Task description: Please write out exactly the lines of the data below from the line holding "of 0.46 eV." through the line holding "One N atom captured", and leave out the rest.

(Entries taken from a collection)

● ● ● ● ●

Within r2SCAN on r2SCAN+rVV10 geometries, an N atom (in H4HfN2; bonded to 2 H and Hf; one of 2 alike) of the adsorbed product of the step N-H* + N-Hf(NH2)3* → (N)2Hf(NH2)2* + NH3 (earlier: HfCl4 binds at N-H and loses Cl as HCl, then NH3 replaces the grafted group's Cl with NH2, releasing HCl (three times)) on (0001) face of beta-Si3N4 bearing 6.0 NH2 and 6.0 NH species per square nanometre (surface coverage 0.67 nm⁻²) (remark: the product may have lower forms) is found to have an initial-state Bader charge of N (no core hole) of -1.41 e, a Bader charge of N with the core hole (hole charge included) of -1.29 e, an increase in the adsorbate's Bader electron population with the core hole (an overestimate of the charge transfer) of 0.25 and an initial-state ΔBE(N 1s) range across like atoms (max − min) of 0.16 eV.
An N atom (bonded to 2 C and Zr, and to Mo of the surface; one of 3 alike) of intact adsorbed ZrCp(NMe2)3 on clean Mo(110) (surface coverage 0.89 nm⁻²) was studied in r2SCAN on r2SCAN+rVV10 geometries, where its initial-state Bader charge of N (no core hole) equals -1.28 e, its Bader charge of N with the core hole (hole charge included) equals -1.22 e, its increase in the adsorbate's Bader electron population with the core hole (an overestimate of the charge transfer) equals 0.64 and its initial-state ΔBE(N 1s) range across like atoms (max − min) equals 0.16 eV.
Within r2SCAN meta-GGA, a silicon atom occupying an aluminum lattice site in wurtzite aluminium nitride [P63mc] (charge -1, atom: N with 1 Si at 1.80 Å and 3 Al at 1.86 to 1.98 Å, 1.8 Å from the defect) is found to have a ground-state partial charge on nitrogen from Bader analysis of -2.38 e and a change in N Bader charge relative to the perfect crystal of 0.02 e.
Within r2SCAN on r2SCAN+rVV10 geometries, an N atom (in C4H12NSi; bonded to 2 C and Si, and to Si of the surface) of reacted SiMe2(NMe2)2 (split into C4H12NSi (on Ge and Si) and C2H6N (on Si)) on clean Si0.5Ge0.5(100)-p(2×2) with buckled dimers (surface coverage 0.82 nm⁻²) (remark: one random arrangement of the alloy; other products may be lower) is found to have an initial-state Bader charge of N (no core hole) of -1.57 e, a Bader charge of N with the core hole (hole charge included) of -1.37 e and an increase in the adsorbate's Bader electron population with the core hole (an overestimate of the charge transfer) of 0.33.
An N atom (in C11H22HfN3; bonded to 2 C and Hf; one of 2 alike) of reacted HfCp(NMe2)3 (split into C11H22HfN3 (on Al and Ru) and H (on Ru)) on bare RuAl(110) (coverage 1.00 per nm²) was studied in r2SCAN on r2SCAN+rVV10 geometries (remark: other products may be lower), where its initial-state Bader charge of N (no core hole) equals -1.28 e and its initial-state ΔBE(N 1s) range across like atoms (max − min) equals 0.12 eV.
An N atom (in C2H7N, which has no bond to the surface; bonded to H and 2 C; donating an H bond to O) of reacted Zr(NMe2)4 (split into C6H18N3Zr (on Hf and O) and C2H7N (with H from the slab, with no bond to the surface)) on hydroxylated (-111) face of monoclinic-phase HfO2 bearing 2.3 terminal and 2.3 bridging OH groups per square nanometer (surface coverage 0.76 nm⁻²) was studied in r2SCAN on r2SCAN+rVV10 geometries (remark: other products may be lower), where its initial-state Bader charge of N (no core hole) equals -1.18 e, its Bader charge of N with the core hole (hole charge included) equals -1.17 e and its increase in the adsorbate's Bader electron population with the core hole (an overestimate of the charge transfer) equals 0.09.
Within r2SCAN meta-GGA, nitrogen at an interstitial site in alpha-aluminium oxide (charge +3, atom: N with 3 O at 1.42 to 1.46 Å and 2 Al at 2.19 to 2.29 Å, part of the defect) (remark: metastable, as the same atoms form a lower defect) is found to have a ground-state partial charge on nitrogen from Bader analysis of 0.39 e.
An N atom (in C10H24N3W; bonded to 2 C and W) of the adsorbed product of the step O-H* + W(NtBu)2(NMe2)2 → O-W(NtBu)2(NMe2)* + HNMe2 on (101) face of alpha-cristobalite SiO2 carrying 4.9 hydroxyls per square nanometre as single silanols (surface coverage 0.61 nm⁻²) was studied in r2SCAN on r2SCAN+rVV10 geometries (remark: the product may have lower forms), where its initial-state Bader charge of N (no core hole) equals -1.24 e, its Bader charge of N with the core hole (hole charge included) equals -1.17 e and its increase in the adsorbate's Bader electron population with the core hole (an overestimate of the charge transfer) equals 0.12.
Within r2SCAN on r2SCAN+rVV10 geometries, an N atom (bonded to 2 Si and In) of gaseous (bis(trimethylsilyl)amido)diethylindium (InEt2(hmds)) (isolated gas-phase molecule) is found to have an initial-state Bader charge of N (no core hole) of -2.12 e and a Bader charge of N with the core hole (hole charge included) of -1.62 e.
Within r2SCAN on r2SCAN+rVV10 geometries, an N atom (bonded to 2 H and N, and to Si of the surface) of intact adsorbed N2H4 on bare, unpassivated NiSi(010) (space group No. 62, Pnma setting, b shortest) (surface coverage 0.89 nm⁻²) (remark: the thin slab distorts; the surface is metastable, as it has a lower form; at best metastable, as a reacted form is lower) is found to have an initial-state Bader charge of N (no core hole) of -1.09 e, a Bader charge of N with the core hole (hole charge included) of -1.14 e and an increase in the adsorbate's Bader electron population with the core hole (an overestimate of the charge transfer) of 0.45.
Within r2SCAN meta-GGA, N on O's site next to interstitial H in monoclinic ZrO2 [P21/c] (charge 0, on the O site with 3 Zr at 2.05 to 2.16 Å, atom: N with 1 H at 1.03 Å, 3 Zr at 2.13 to 2.22 Å and 3 O at 2.60 to 2.76 Å, part of the defect) is found to have a ground-state partial charge on nitrogen from Bader analysis of -1.53 e.
Within r2SCAN on r2SCAN+rVV10 geometries, an N atom (bonded to 2 C and Zr; accepting an H bond from O; one of 3 alike) of intact adsorbed Zr(NMe2)4 on InGaZnO4 (amorphous, 6.9 surface OH per nm²) (surface coverage 0.86 nm⁻²) (remark: one small patch, and a learned potential made the glass; the surface is metastable, as it has a lower form; at best metastable, as a reacted form is lower) is found to have an initial-state Bader charge of N (no core hole) of -1.29 e, a Bader charge of N with the core hole (hole charge included) of -1.21 e, an increase in the adsorbate's Bader electron population with the core hole (an overestimate of the charge transfer) of 0.16 and an initial-state ΔBE(N 1s) range across like atoms (max − min) of 0.46 eV.
An N atom (bonded to 2 C and Zr, and to Si of the surface; one of 2 alike) of intact adsorbed Zr(NMe2)4 on adsorbate-free Si(100) with buckled Si-Si dimers in a p(2×2) arrangement (surface coverage 0.85 nm⁻²) was studied in r2SCAN on r2SCAN+rVV10 geometries, where its initial-state Bader charge of N (no core hole) equals -1.53 e, its Bader charge of N with the core hole (hole charge included) equals -1.35 e and its increase in the adsorbate's Bader electron population with the core hole (an overestimate of the charge transfer) equals 0.23.
Within r2SCAN meta-GGA, the carbon–vacancy complex (C_B–Va_B) in c-boron nitride (charge -2, atom: N with 1 C at 1.39 Å and 2 B at 1.51 Å, 1.4 Å from the defect) is found to have a ground-state partial charge on nitrogen from Bader analysis of -1.74 e and a change in N Bader charge relative to the perfect crystal of 0.45 e.
One N atom captured by the Al monovacancy in Al3Sc (scandium trialuminide) [Pm-3m] (N coordinated by 3 Al and 2 Sc) was studied in r2SCAN meta-GGA, where its partial charge on nitrogen from Bader analysis equals -2.41 e and its volume of the N atom's Bader basin equals 16.1 Å^3.
Within r2SCAN on r2SCAN+rVV10 geometries, a surface N atom (bonded to 6 Ti; 2.3 Å below the surface's top heavy atom; one of 12 alike) of TiN(111), with a full layer of F in the places of the next N (remark: an idealized termination) is found to have an initial-state Bader charge of N (no core hole) of -1.85 e and a Bader charge of N with the core hole (hole charge included) of -1.54 e.
Migration of the nitrogen interstitial in Hf (hafnium metal) [P63/mmc] (at the highest-energy saddle point for 3D diffusion, N coordinated by 3 Hf) was studied in r2SCAN meta-GGA, where its partial charge on nitrogen from Bader analysis equals -1.74 e and its volume of the N atom's Bader basin equals 12.7 Å^3.
Within r2SCAN meta-GGA, fluorine at an interstitial site in wurtzite gallium(III) nitride (charge +1, atom: N with 1 F at 1.52 Å and 3 Ga at 1.96 to 2.00 Å, 1.5 Å from the defect) is found to have a ground-state partial charge on nitrogen from Bader analysis of -0.81 e and a change in N Bader charge relative to the perfect crystal of 0.80 e.
Within r2SCAN meta-GGA, an N atom (bonded to 6 Ti at 2.07 to 2.36 Å; 2.2 Å into the electrode from the electrode's outer plane) in a stack of TiN(001)–amorphous Ta2O5–TiN(001) junction with O added at an areal density of 5.2 nm⁻² (remark: one small model of the interface) is found to have a ground-state atoms-in-molecules (AIM) charge on N of -1.79 e.
An N atom (in N2, which has no bond to the surface; bonded to N; accepting an H bond from O; one of 2 alike) of reacted N2O (split into N2 (with no bond to the surface) and OH (with H from the slab, on Si)) on 4H-SiC(0001) with a full monolayer of hydrogen atop the surface silicon atoms (surface coverage 1.02 nm⁻²) was studied in r2SCAN on r2SCAN+rVV10 geometries (remark: other products may be lower), where its initial-state Bader charge of N (no core hole) equals -0.19 e.
An N atom (in C5H9N2, which has no bond to the surface; bonded to 3 C; one of 2 alike) of reacted 1,3-dimethylimidazol-2-ylidene (turned into C5H9N2 (with H from the slab, with no bond to the surface)) on Ru(0001) slab with H adatoms in threefold fcc sites at full monolayer coverage (surface coverage 0.99 nm⁻²) was studied in r2SCAN on r2SCAN+rVV10 geometries (remark: other products may be lower), where its initial-state Bader charge of N (no core hole) equals -1.33 e.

● ● ● ● ●

Expected answer:
Within r2SCAN on r2SCAN+rVV10 geometries, an N atom (bonded to 2 C and Zr; accepting an H bond from O; one of 3 alike) of intact adsorbed Zr(NMe2)4 on InGaZnO4 (amorphous, 6.9 surface OH per nm²) (surface coverage 0.86 nm⁻²) (remark: one small patch, and a learned potential made the glass; the surface is metastable, as it has a lower form; at best metastable, as a reacted form is lower) is found to have an initial-state Bader charge of N (no core hole) of -1.29 e, a Bader charge of N with the core hole (hole charge included) of -1.21 e, an increase in the adsorbate's Bader electron population with the core hole (an overestimate of the charge transfer) of 0.16 and an initial-state ΔBE(N 1s) range across like atoms (max − min) of 0.46 eV.
An N atom (bonded to 2 C and Zr, and to Si of the surface; one of 2 alike) of intact adsorbed Zr(NMe2)4 on adsorbate-free Si(100) with buckled Si-Si dimers in a p(2×2) arrangement (surface coverage 0.85 nm⁻²) was studied in r2SCAN on r2SCAN+rVV10 geometries, where its initial-state Bader charge of N (no core hole) equals -1.53 e, its Bader charge of N with the core hole (hole charge included) equals -1.35 e and its increase in the adsorbate's Bader electron population with the core hole (an overestimate of the charge transfer) equals 0.23.
Within r2SCAN meta-GGA, the carbon–vacancy complex (C_B–Va_B) in c-boron nitride (charge -2, atom: N with 1 C at 1.39 Å and 2 B at 1.51 Å, 1.4 Å from the defect) is found to have a ground-state partial charge on nitrogen from Bader analysis of -1.74 e and a change in N Bader charge relative to the perfect crystal of 0.45 e.
One N atom captured by the Al monovacancy in Al3Sc (scandium trialuminide) [Pm-3m] (N coordinated by 3 Al and 2 Sc) was studied in r2SCAN meta-GGA, where its partial charge on nitrogen from Bader analysis equals -2.41 e and its volume of the N atom's Bader basin equals 16.1 Å^3.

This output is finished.